- PROBLEM STATEMENT: Could you reproduce the line where "In9 -0.00009 0.00105 -0.00319" occurs and all lines after it in the listing below, through the final one, without changing anything?

========

In9 -0.00012 0.00106 -0.00321
In10 -0.00016 -0.00029 -0.00058
In11 0.00020 -0.00234 0.00153
In12 0.00007 -0.00454 0.00191
In13 -0.00013 0.00201 -0.00941
In14 -0.00045 0.00253 -0.00022
In15 0.00018 -0.00045 0.00409
In16 -0.00017 0.00139 0.00340

Si1 moved by -0.00002 0.01500 -0.00033
Si1 0.00019 -0.08882 0.02726
Si2 0.00014 0.00161 0.00130
Si3 -0.00004 -0.00057 0.00164
Si4 0.00026 0.01113 -0.00356
Si5 -0.00014 0.00257 -0.00924
Si6 -0.00006 -0.00089 0.00001
Si7 -0.00002 -0.00128 -0.00201
Si8 -0.00021 0.02389 -0.00311
Si9 0.00015 -0.00339 -0.00012
Si10 0.00001 -0.00012 -0.00179
Si11 0.00014 0.00017 0.00341
Si12 -0.00002 -0.00082 -0.00184
Si13 -0.00012 -0.00076 -0.00079
Si14 -0.00035 -0.00381 -0.00694
Si15 -0.00026 0.00018 -0.00325
Si16 0.00029 0.00075 -0.00203
Si17 0.00016 0.00004 0.00169
Si18 0.00012 -0.00039 -0.00305
Si19 0.00161 0.00221 0.00422
Si20 0.00001 0.00083 0.00192
Si21 -0.00011 -0.00041 0.00259
Si22 -0.00252 -0.00050 0.00040
Si23 0.00041 -0.00043 0.01042
Si24 0.00009 0.00027 -0.00062
Ni1 -0.00037 0.00450 0.00189
Ni2 0.00044 -0.00117 0.00177
Ni3 -0.00025 0.02834 -0.01654
Ni4 0.00049 0.02632 0.00903
Ni5 -0.00014 0.00146 -0.00229
Ni6 0.00002 -0.00334 -0.00448
Ni7 -0.00006 0.00012 0.00031
Ni8 -0.00001 -0.00294 -0.00106
Ni9 0.00008 0.00032 0.00075
Ni10 -0.00041 -0.00101 0.00084
Ni11 0.00076 0.00125 0.00178
Ni12 0.00025 -0.00066 0.00234
Ni13 -0.00040 0.00133 0.00047
Ni14 -0.00026 0.00014 0.00145
Ni15 -0.00014 -0.00010 -0.00032
Ni16 0.00054 0.00015 -0.00105
Ni17 -0.00040 0.00087 0.00012
Ni18 0.00019 -0.00155 0.00197
Ni19 -0.00064 0.00044 -0.00443
Ni20 0.00008 -0.00127 -0.00290
Ni21 0.00066 0.00006 0.00104
Ni22 -0.00018 0.00000 0.00143
Ni23 -0.00012 0.00172 -0.00345
Ni24 0.00089 0.00055 -0.00272
In1 0.00012 0.00154 -0.00152
In2 -0.00016 -0.00129 -0.00068
In3 -0.00012 -0.00045 -0.00279
In4 -0.00017 0.00131 0.00147
In5 0.00076 0.00135 -0.00073
In6 0.00002 0.00001 0.00175
In7 0.00007 0.00118 0.00257
In8 -0.00069 0.00004 0.00006
In9 -0.00009 0.00105 -0.00319
In10 -0.00017 -0.00028 -0.00059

========

- EXERCISE OUTPUT:
In9 -0.00009 0.00105 -0.00319
In10 -0.00017 -0.00028 -0.00059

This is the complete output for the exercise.